Exercise goal:
Produce word for word the lines of the data below running from the one that has "Si 9.655 6.299 8.021" to the one that has "Ga 3.122 9.986 14.969", inclusive, and no others.

Collected data entries:
::::::::::

168
Lattice="10.5 0 0 0 10.5 0 0 0 29" pbc="T T F"
O 4.412 6.795 5.068
O 7.144 5.593 5.169
O 6.762 8.245 5.207
O 9.366 8.758 5.216
O 7.743 0.365 5.402
O 1.712 7.989 5.398
O 1.966 5.513 5.604
Si 6.051 6.814 5.583
O 9.973 4.476 5.651
Si 2.872 6.86 5.789
Si 7.913 9.271 5.797
O 7.751 3.126 5.947
Si 8.308 4.665 5.973
Si 0.274 8.526 6.036
O 5.55 1.588 6.078
Si 7.18 1.645 6.277
Si 0.908 4.649 6.51
O 0.64 10.018 6.527
O 3.124 0.401 6.628
O 1.903 3.441 7.033
Si 4.538 0.977 7.196
O 5.881 6.712 7.195
O 10.245 7.582 7.236
O 8.402 5.485 7.37
O 3.268 7.054 7.366
O 7.734 9.245 7.445
Si 1.796 0.036 7.498
O 4.245 4.676 7.571
O 7.498 1.3 7.855
O 0.429 5.288 7.942
Si 3.195 3.532 8.045
Si 4.544 6.226 7.953
Si 9.655 6.299 8.021
O 5.365 10.351 8.046
O 4.045 2.17 8.153
O 1.057 1.199 8.393
Si 6.973 10.341 8.404
O 2.264 9.379 8.544
O 2.595 4.266 9.366
O 9.144 6.71 9.489
O 4.47 6.173 9.604
O 7.354 10.015 9.896
Si 1.119 1.264 10.04
Si 2.317 9.195 10.148
Si 3.583 5.029 10.406
O 1.73 7.743 10.461
O 10.218 1.878 10.567
O 2.452 2.005 10.568
O 1.237 10.279 10.701
O 3.774 9.348 10.846
O 4.458 3.777 10.978
Si 9.027 6.729 11.097
O 4.822 1.153 11.446
Si 7.647 9.613 11.431
Si 3.76 2.378 11.47
O 8.48 8.215 11.527
O 2.658 5.647 11.597
O 8.09 5.586 11.748
O 10.483 6.272 11.659
Si 1.504 6.778 11.717
Si 9.399 1.704 11.95
O 8.537 0.342 12.037
Si 4.667 10.119 11.986
O 6.178 9.498 12.116
O 8.548 3.023 12.232
Si 8.136 4.442 12.908
O 3.274 2.596 12.97
O 0.102 1.628 13.088
O 1.573 7.567 13.133
O 3.918 10.019 13.404
O 6.686 4.364 13.607
O 9.074 4.786 14.246
P 0.602 1.944 14.505
O 3.923 5.227 14.525
O 1.297 3.342 14.604
Hf 3.425 3.419 14.712
Si 1.516 7.377 14.724
O 1.552 0.853 14.928
Ga 3.122 9.986 14.969
O 2.972 7.951 15.228
O 4.733 1.821 15.252
Ga 7.155 4.963 15.26
O 1.131 5.926 15.264
O 9.163 10.078 15.333
O 9.86 2.275 15.394
O 0.402 8.396 15.426
O 8.493 7.55 15.493
Ga 4.327 6.514 15.729
O 7.062 0.993 15.826
O 6.174 6.465 15.784
P 9.421 8.685 15.873
Hf 10.324 4.606 15.989
P 5.928 1.916 16.18
O 6.404 3.409 16.199
Ga 8.923 1.032 16.507
O 3.186 10.267 16.7
O 3.387 3.586 16.793
O 8.373 4.952 16.802
O 0.997 3.384 17.298
O 3.673 6.402 17.411
Hf 7.397 7.129 17.45
O 9.156 8.735 17.405
O 0.027 0.792 17.657
O 5.574 1.794 17.717
O 0.247 5.712 17.747
O 8.418 2.122 17.931
P 2.38 3.459 17.927
O 6.047 8.44 17.902
Hf 1.858 0.045 18.116
O 6.215 5.471 18.197
O 1.154 8.655 18.183
Hf 7.007 3.614 18.287
Hf 1.902 6.822 18.354
O 2.689 2.112 18.668
O 2.646 4.609 18.94
O 8.621 7.004 19.174
Hf 4.632 5.573 19.441
O 3.471 10.283 19.371
Hf 9.743 1.583 19.479
Hf 4.897 8.753 19.518
Hf 9.82 8.781 19.455
Hf 4.599 1.483 19.558
Hf 9.807 5.228 19.57
O 8.277 3.968 19.69

Relaxed structures from a DFT study of these cases:
- tricarbonyl(2,3-dimethylbutadiene)ruthenium adsorbed on a full inhibitor layer of acetic acid (bound by AcOH → C2H3O2* + ½ H2; 6.7 per nm²) on bare Cu(111)
- the reaction [C2H3O2]* + Ru(dmbd)(CO)3 → [C2H3O2]Ru(dmbd)(CO)2* + CO (Ru(dmbd)(CO)3 = tricarbonyl(2,3-dimethylbutadiene)ruthenium) at a full inhibitor layer of acetic acid (bound by AcOH → C2H3O2* + ½ H2; 6.7 per nm²) on bare Cu(111)
- the reaction Ru(dmbd)(CO)3 → Ru(dmbd)(CO)2* + CO* (Ru(dmbd)(CO)3 = tricarbonyl(2,3-dimethylbutadiene)ruthenium) at a full inhibitor layer of acetic acid (bound by AcOH → C2H3O2* + ½ H2; 6.7 per nm²) on bare Cu(111)
- tricarbonyl(2,3-dimethylbutadiene)ruthenium adsorbed on a full inhibitor layer of acetic acid (bound by AcOH → C2H3O2* + ½ H2; 6.7 per nm²), less one molecule per cell, on bare Cu(111)
- the reaction [C2H3O2]* + Ru(dmbd)(CO)3 → [C2H3O2]Ru(dmbd)(CO)2* + CO (Ru(dmbd)(CO)3 = tricarbonyl(2,3-dimethylbutadiene)ruthenium) at a full inhibitor layer of acetic acid (bound by AcOH → C2H3O2* + ½ H2; 6.7 per nm²), less one molecule per cell, on bare Cu(111)
- the reaction Ru(dmbd)(CO)3 → Ru(dmbd)(CO)2* + CO* (Ru(dmbd)(CO)3 = tricarbonyl(2,3-dimethylbutadiene)ruthenium) at a full inhibitor layer of acetic acid (bound by AcOH → C2H3O2* + ½ H2; 6.7 per nm²), less one molecule per cell, on bare Cu(111)

They can include metastable forms and reference structures, such as a clean host or a free molecule. Learned potentials proposed many of the starting structures, and made any amorphous part.

A slab (C20Cu108H30O20), relaxed in r2SCAN+rVV10 with the first 54 atoms held:
178
Lattice="13.0813 0 0 -6.5407 11.3288 0 0 0 25" pbc="T T F"
Cu 2.907 0 6
Cu 7.267 0 6
Cu 11.628 0 6
Cu 0.727 1.259 6
Cu 5.087 1.259 6
Cu 9.448 1.259 6
Cu -1.454 2.518 6
Cu 2.907 2.518 6
Cu 7.267 2.518 6
Cu 0.727 3.776 6
Cu 5.087 3.776 6
Cu 9.448 3.776 6
Cu -1.454 5.035 6
Cu 2.907 5.035 6
Cu 7.267 5.035 6
Cu -3.634 6.294 6
Cu 0.727 6.294 6
Cu 5.087 6.294 6
Cu -1.454 7.553 6
Cu 2.907 7.553 6
Cu 7.267 7.553 6
Cu -3.634 8.811 6
Cu 0.727 8.811 6
Cu 5.087 8.811 6
Cu -5.814 10.07 6
Cu -1.453 10.07 6
Cu 2.907 10.07 6
Cu 1.454 0 8.056
Cu 5.814 0 8.056
Cu 10.174 0 8.056
Cu -0.727 1.259 8.056
Cu 3.634 1.259 8.056
Cu 7.994 1.259 8.056
Cu 1.454 2.518 8.056
Cu 5.814 2.518 8.056
Cu 10.174 2.518 8.056
Cu -0.727 3.776 8.056
Cu 3.634 3.776 8.056
Cu 7.994 3.776 8.056
Cu -2.907 5.035 8.056
Cu 1.454 5.035 8.056
Cu 5.814 5.035 8.056
Cu -0.727 6.294 8.056
Cu 3.634 6.294 8.056
Cu 7.994 6.294 8.056
Cu -2.907 7.553 8.056
Cu 1.454 7.553 8.056
Cu 5.814 7.553 8.056
Cu -5.087 8.811 8.056
Cu -0.727 8.811 8.056
Cu 3.634 8.811 8.056
Cu -2.907 10.07 8.056
Cu 1.454 10.07 8.056
Cu 5.814 10.07 8.056
Cu -0.009 7.532 10.05
Cu 6.521 1.232 10.082
Cu 10.901 1.239 10.133
Cu 4.341 2.5 10.129
Cu 8.735 2.501 10.083
Cu 2.154 3.741 10.084
Cu 6.544 3.741 10.079
Cu 10.894 3.755 10.145
Cu -0.022 5.001 10.123
Cu 4.362 5.02 10.075
Cu 8.693 5.006 10.088
Cu -2.186 6.271 10.072
Cu 2.159 6.29 10.091
Cu 6.52 6.285 10.125
Cu 4.352 7.542 10.139
Cu 8.694 7.559 10.083
Cu -2.207 8.804 10.122
Cu 2.201 8.801 10.081
Cu -0.015 10.048 10.051
Cu -2.203 11.323 10.112
Cu 2.18 11.308 10.115
Cu 2.167 1.25 10.153
Cu -0.003 2.488 10.168
Cu 6.534 8.796 10.152
Cu -4.383 10.051 10.16
Cu 4.362 10.063 10.154
Cu 6.54 11.312 10.187
Cu 2.898 5.035 12.018
Cu 9.435 6.265 12.009
Cu 0.729 8.785 12.006
Cu 9.422 1.244 12.128
Cu 7.278 2.433 12.062
Cu 5.118 3.762 12.087
Cu 7.248 4.982 12.125
Cu 0.707 6.29 12.107
Cu -1.442 7.539 12.07
Cu -1.449 10.04 12.104
Cu -3.611 11.296 12.14
Cu 0.688 11.251 12.078
Cu 11.593 0.002 12.21
Cu 0.764 1.245 12.246
Cu 5.088 1.282 12.161
Cu 11.618 2.52 12.172
Cu 2.925 2.564 12.181
Cu 0.717 3.797 12.169
Cu 9.409 3.796 12.152
Cu -1.518 5.032 12.174
Cu 5.023 6.278 12.165
Cu 2.85 7.519 12.157
Cu 7.278 7.476 12.168
Cu -3.61 8.752 12.193
Cu 5.073 8.78 12.16
Cu 2.865 10.045 12.169
Cu 7.262 10.017 12.232
O 8.366 1.708 13.843
O 6.199 4.186 13.829
O -0.351 7.18 13.783
O -0.466 10.471 13.827
O 11.591 2.464 14.115
O 3.107 3.309 14.066
O 9.058 3.817 14.134
O 1.082 4.278 14.064
O 4.892 5.971 14.142
O 7.767 6.942 14.056
O 2.511 7.625 14.091
O -3.417 8.145 14.1
O 5.165 8.742 14.092
O 2.471 9.873 14.089
O -3.563 11.3 14.074
O 11.424 0.229 14.156
O 1.128 1.233 14.205
O 5.428 1.261 14.154
O -1.625 5.382 14.154
O 7.153 9.767 14.193
C 5.784 0.142 14.578
C 8.633 2.731 14.574
C 2.152 3.921 14.628
C 5.585 5.032 14.575
C -0.909 6.318 14.558
C 8.798 7.402 14.635
C 2.11 0.627 14.711
C 11.536 1.357 14.709
C 2.486 8.75 14.663
C 6.144 9.225 14.716
C 8.371 2.563 16.04
H 9.47 5.975 16.018
C -0.643 6.494 16.021
C 2.314 4.307 16.073
C 5.737 4.848 16.055
H 2.634 5.353 16.089
C 9.017 6.971 16.059
C -0.626 11.222 16.051
C 2.322 0.706 16.199
C 11.609 1.367 16.214
H 7.289 2.563 16.175
H 0.436 6.448 16.17
C 2.429 8.749 16.168
C 6.086 9.127 16.217
H 5.426 3.836 16.32
H 6.794 4.949 16.306
H -0.976 7.487 16.326
H -1.301 10.407 16.32
H 0.395 10.896 16.257
H 3.306 1.144 16.373
H 8.74 1.594 16.372
H -0.508 0.947 16.502
H 5.826 8.105 16.497
H 1.39 8.607 16.474
H 10.834 0.723 16.629
H 5.678 0.782 16.631
H 11.52 2.379 16.602
H 8.817 3.369 16.618
H 3.069 3.698 16.562
H 1.359 4.229 16.59
H 5.149 5.581 16.601
H -1.138 5.724 16.608
H 8.068 6.897 16.585
H -3.391 7.652 16.575
H 3.02 7.925 16.563
H 2.784 9.7 16.562
H 5.289 9.781 16.573
H -4.211 11.026 16.613
H 1.562 1.311 16.687
H 7.029 9.42 16.673

A slab (C29Cu108H40O23Ru), relaxed in r2SCAN+rVV10 with the first 54 atoms held:
201
Lattice="13.0813 0 0 -6.5407 11.3288 0 0 0 30" pbc="T T F"
Cu 2.907 0 6
Cu 7.267 0 6
Cu 11.628 0 6
Cu 0.727 1.259 6
Cu 5.087 1.259 6
Cu 9.448 1.259 6
Cu -1.454 2.518 6
Cu 2.907 2.518 6
Cu 7.267 2.518 6
Cu 0.727 3.776 6
Cu 5.087 3.776 6
Cu 9.448 3.776 6
Cu -1.454 5.035 6
Cu 2.907 5.035 6
Cu 7.267 5.035 6
Cu -3.634 6.294 6
Cu 0.727 6.294 6
Cu 5.087 6.294 6
Cu -1.454 7.553 6
Cu 2.907 7.553 6
Cu 7.267 7.553 6
Cu -3.634 8.811 6
Cu 0.727 8.811 6
Cu 5.087 8.811 6
Cu -5.814 10.07 6
Cu -1.453 10.07 6
Cu 2.907 10.07 6
Cu 1.454 0 8.056
Cu 5.814 0 8.056
Cu 10.174 0 8.056
Cu -0.727 1.259 8.056
Cu 3.634 1.259 8.056
Cu 7.994 1.259 8.056
Cu 1.454 2.518 8.056
Cu 5.814 2.518 8.056
Cu 10.174 2.518 8.056
Cu -0.727 3.776 8.056
Cu 3.634 3.776 8.056
Cu 7.994 3.776 8.056
Cu -2.907 5.035 8.056
Cu 1.454 5.035 8.056
Cu 5.814 5.035 8.056
Cu -0.727 6.294 8.056
Cu 3.634 6.294 8.056
Cu 7.994 6.294 8.056
Cu -2.907 7.553 8.056
Cu 1.454 7.553 8.056
Cu 5.814 7.553 8.056
Cu -5.087 8.811 8.056
Cu -0.727 8.811 8.056
Cu 3.634 8.811 8.056
Cu -2.907 10.07 8.056
Cu 1.454 10.07 8.056
Cu 5.814 10.07 8.056
Cu 6.526 1.224 10.079
Cu 10.901 1.248 10.136
Cu 4.343 2.494 10.126
Cu 8.737 2.503 10.082
Cu 2.16 3.734 10.082
Cu 6.548 3.735 10.08
Cu 10.902 3.76 10.136
Cu -0.01 5.014 10.116
Cu 4.36 5.012 10.073
Cu 8.695 5.014 10.076
Cu -2.163 6.292 10.078
Cu 2.162 6.292 10.068
Cu 6.509 6.281 10.128
Cu 4.336 7.542 10.127
Cu 0.008 7.561 10.095
Cu 8.683 7.555 10.077
Cu -2.193 8.79 10.12
Cu 2.16 8.807 10.098
Cu -0.003 10.026 10.069
Cu 4.352 10.061 10.137
Cu -2.204 11.312 10.109
Cu 2.194 11.313 10.089
Cu 2.169 1.243 10.162
Cu -0.001 2.491 10.175
Cu 6.527 8.795 10.152
Cu -4.395 10.057 10.154
Cu 6.534 11.31 10.188
Cu 2.892 5.034 12.009
Cu 9.447 6.277 11.991
Cu 0.72 11.231 12.024
Cu 5.108 1.236 12.132
Cu 9.413 1.253 12.143
Cu 7.286 2.424 12.073
Cu 5.122 3.746 12.082
Cu 9.416 3.812 12.118
Cu 7.245 4.983 12.121
Cu -1.486 5.059 12.137
Cu 0.719 6.314 12.076
Cu 2.82 7.538 12.104
Cu -1.395 7.57 12.123
Cu -3.631 8.747 12.141
Cu 5.044 8.774 12.136
Cu 2.852 10.044 12.118
Cu -1.415 10.056 12.072
Cu 11.579 0.002 12.194
Cu 0.757 1.238 12.247
Cu 11.616 2.529 12.192
Cu 2.939 2.55 12.188
Cu 0.729 3.799 12.165
Cu 5.002 6.274 12.156
Cu 7.263 7.461 12.181
Cu -3.619 11.279 12.164
Cu 7.238 10.002 12.253
O 6.132 4.186 13.847
O 8.405 1.788 13.923
O 1.16 4.302 14.043
O -0.647 7.315 14.027
O 2.271 7.641 13.968
O 2.229 9.89 13.955
O 11.322 0.201 14.133
O 5.473 1.263 14.097
O 3.093 3.16 14.122
O 9.041 3.93 14.077
O -1.587 5.285 14.094
O 4.756 5.927 14.126
O 5.036 8.731 14.065
O -0.714 10.379 14.132
O -3.613 11.295 14.131
O 1.056 1.193 14.225
O 11.551 2.431 14.15
O 7.566 6.904 14.169
O -3.665 8.114 14.216
O 7.033 9.737 14.233
Cu -2.104 9.125 14.281
C 2.147 8.766 14.525
C 8.683 2.846 14.587
C 2.166 3.837 14.649
C 5.471 5.007 14.573
C -1.004 6.245 14.636
C 5.751 0.217 14.7
C 11.475 1.31 14.715
C 6.008 9.189 14.718
C 2.025 0.597 14.753
C 8.578 7.322 14.767
H 9.385 5.879 16.05
C 1.858 8.777 16.003
C 6.137 0.274 16.141
C 8.535 2.77 16.079
C 2.261 4.156 16.118
C 5.589 4.82 16.057
C -0.704 6.158 16.104
H 0.772 8.797 16.129
H 7.229 0.242 16.171
C 11.581 1.266 16.218
H 2.541 5.209 16.208
C 8.868 6.838 16.156
C 5.912 9.026 16.214
C 2.155 0.614 16.253
H 7.474 2.856 16.312
H 5.303 3.797 16.307
H 6.634 4.952 16.336
H 0.36 6.336 16.255
H 5.653 7.989 16.433
H 3.202 0.743 16.531
H 12.525 0.781 16.465
H 8.877 1.808 16.451
H -0.984 5.179 16.487
H 2.254 7.88 16.476
H 2.276 9.67 16.465
H 10.78 0.655 16.634
H 5.794 1.197 16.606
H 11.562 2.267 16.644
H 3.008 3.541 16.612
H 9.078 3.58 16.562
H 1.286 4.024 16.584
H 4.965 5.529 16.595
H -1.253 6.936 16.638
H 5.101 9.656 16.583
H -4.724 10.972 16.625
H 1.551 1.398 16.703
H 7.941 6.674 16.701
H -3.571 7.535 16.691
H 6.842 9.299 16.711
H -0.773 10.739 16.686
H -2.735 9.913 17.463
H -1.389 8.708 17.653
C -2.163 9.289 18.142
H -4.694 9.79 18.815
O 1.353 11.159 18.908
H -0.303 7.782 19.017
H 8.202 8.047 18.97
C -2.883 8.741 19.262
C 0.341 10.804 19.309
C -4.367 8.92 19.386
O 3.538 1.334 19.613
C 4.175 0.399 19.792
C -0.681 8.027 20.002
Ru -1.322 10.139 19.985
C -2.097 8.074 20.244
H -4.697 9.041 20.416
H -0.066 7.658 20.815
H -3.047 6.485 21.294
C -2.684 7.497 21.497
C -0.987 10.426 21.846
H -3.52 8.078 21.883
H -1.926 7.421 22.276
O -0.791 10.562 22.967

A slab (C29Cu108H40O23Ru), relaxed in r2SCAN+rVV10 with the first 54 atoms held:
201
Lattice="13.0813 0 0 -6.5407 11.3288 0 0 0 30" pbc="T T F"
Cu 2.907 0 6
Cu 7.267 0 6
Cu 11.628 0 6
Cu 0.727 1.259 6
Cu 5.087 1.259 6
Cu 9.448 1.259 6
Cu -1.454 2.518 6
Cu 2.907 2.518 6
Cu 7.267 2.518 6
Cu 0.727 3.776 6
Cu 5.087 3.776 6
Cu 9.448 3.776 6
Cu -1.454 5.035 6
Cu 2.907 5.035 6
Cu 7.267 5.035 6
Cu -3.634 6.294 6
Cu 0.727 6.294 6
Cu 5.087 6.294 6
Cu -1.454 7.553 6
Cu 2.907 7.553 6
Cu 7.267 7.553 6
Cu -3.634 8.811 6
Cu 0.727 8.811 6
Cu 5.087 8.811 6
Cu -5.814 10.07 6
Cu -1.453 10.07 6
Cu 2.907 10.07 6
Cu 1.454 0 8.056
Cu 5.814 0 8.056
Cu 10.174 0 8.056
Cu -0.727 1.259 8.056
Cu 3.634 1.259 8.056
Cu 7.994 1.259 8.056
Cu 1.454 2.518 8.056
Cu 5.814 2.518 8.056
Cu 10.174 2.518 8.056
Cu -0.727 3.776 8.056
Cu 3.634 3.776 8.056
Cu 7.994 3.776 8.056
Cu -2.907 5.035 8.056
Cu 1.454 5.035 8.056
Cu 5.814 5.035 8.056
Cu -0.727 6.294 8.056
Cu 3.634 6.294 8.056
Cu 7.994 6.294 8.056
Cu -2.907 7.553 8.056
Cu 1.454 7.553 8.056
Cu 5.814 7.553 8.056
Cu -5.087 8.811 8.056
Cu -0.727 8.811 8.056
Cu 3.634 8.811 8.056
Cu -2.907 10.07 8.056
Cu 1.454 10.07 8.056
Cu 5.814 10.07 8.056
Cu 2.159 1.229 10.099
Cu 6.532 1.248 10.06
Cu 10.893 1.238 10.146
Cu 4.36 2.495 10.128
Cu 8.726 2.485 10.083
Cu 2.142 3.762 10.103
Cu 6.502 3.763 10.083
Cu 10.888 3.752 10.138
Cu -0.031 5.011 10.132
Cu 4.335 4.988 10.124
Cu 8.71 5.012 10.069
Cu -2.204 6.272 10.091
Cu 2.17 6.268 10.138
Cu 6.53 6.297 10.069
Cu 0.009 7.529 10.061
Cu 4.34 7.551 10.118
Cu 8.712 7.562 10.082
Cu -2.188 8.8 10.104
Cu 2.201 8.793 10.087
Cu 6.532 8.812 10.135
Cu -0.001 10.054 10.064
Cu -2.187 11.303 10.109
Cu 2.194 11.313 10.121
Cu -0.004 2.497 10.164
Cu -4.379 10.054 10.156
Cu 4.365 10.062 10.165
Cu 6.538 11.317 10.183
Cu 7.24 2.533 12.039
Cu 7.197 5.01 12.046
Cu 0.749 8.811 12.031
Cu 7.261 0.009 12.052
Cu 5.088 1.25 12.134
Cu 2.909 2.51 12.059
Cu 9.369 3.768 12.118
Cu 0.697 6.288 12.137
Cu 5.082 6.254 12.064
Cu 9.399 6.272 12.067
Cu -1.433 7.526 12.056
Cu 7.255 7.513 12.11
Cu -1.409 9.995 12.125
Cu -3.59 11.307 12.128
Cu 0.776 1.254 12.22
Cu 9.398 1.256 12.195
Cu 11.606 2.521 12.157
Cu 0.695 3.804 12.199
Cu -1.566 5.019 12.173
Cu 2.915 4.992 12.156
Cu 2.892 7.501 12.175
Cu -3.579 8.788 12.16
Cu 5.088 8.75 12.179
Cu 2.884 10.045 12.163
Cu 7.283 10.025 12.235
Cu 5.071 11.323 12.211
Cu 5.095 3.748 12.29
O 6.293 0.665 13.724
O 8.244 6.773 13.773
O -0.352 7.073 13.78
O 8.582 3.691 13.94
O 3.17 0.25 14.04
O 2.329 9.85 14.034
O 11.586 0.243 14.147
O 1.255 1.41 14.14
O 8.961 1.491 14.132
O 11.594 2.483 14.082
O 0.712 4.268 14.123
O 2.887 4.768 14.089
O -1.882 5.481 14.126
O 2.574 7.62 14.11
O -3.367 8.413 14.128
O 5.252 8.646 14.119
O -0.975 9.918 14.088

::::::::::

Written answer:
Si 9.655 6.299 8.021
O 5.365 10.351 8.046
O 4.045 2.17 8.153
O 1.057 1.199 8.393
Si 6.973 10.341 8.404
O 2.264 9.379 8.544
O 2.595 4.266 9.366
O 9.144 6.71 9.489
O 4.47 6.173 9.604
O 7.354 10.015 9.896
Si 1.119 1.264 10.04
Si 2.317 9.195 10.148
Si 3.583 5.029 10.406
O 1.73 7.743 10.461
O 10.218 1.878 10.567
O 2.452 2.005 10.568
O 1.237 10.279 10.701
O 3.774 9.348 10.846
O 4.458 3.777 10.978
Si 9.027 6.729 11.097
O 4.822 1.153 11.446
Si 7.647 9.613 11.431
Si 3.76 2.378 11.47
O 8.48 8.215 11.527
O 2.658 5.647 11.597
O 8.09 5.586 11.748
O 10.483 6.272 11.659
Si 1.504 6.778 11.717
Si 9.399 1.704 11.95
O 8.537 0.342 12.037
Si 4.667 10.119 11.986
O 6.178 9.498 12.116
O 8.548 3.023 12.232
Si 8.136 4.442 12.908
O 3.274 2.596 12.97
O 0.102 1.628 13.088
O 1.573 7.567 13.133
O 3.918 10.019 13.404
O 6.686 4.364 13.607
O 9.074 4.786 14.246
P 0.602 1.944 14.505
O 3.923 5.227 14.525
O 1.297 3.342 14.604
Hf 3.425 3.419 14.712
Si 1.516 7.377 14.724
O 1.552 0.853 14.928
Ga 3.122 9.986 14.969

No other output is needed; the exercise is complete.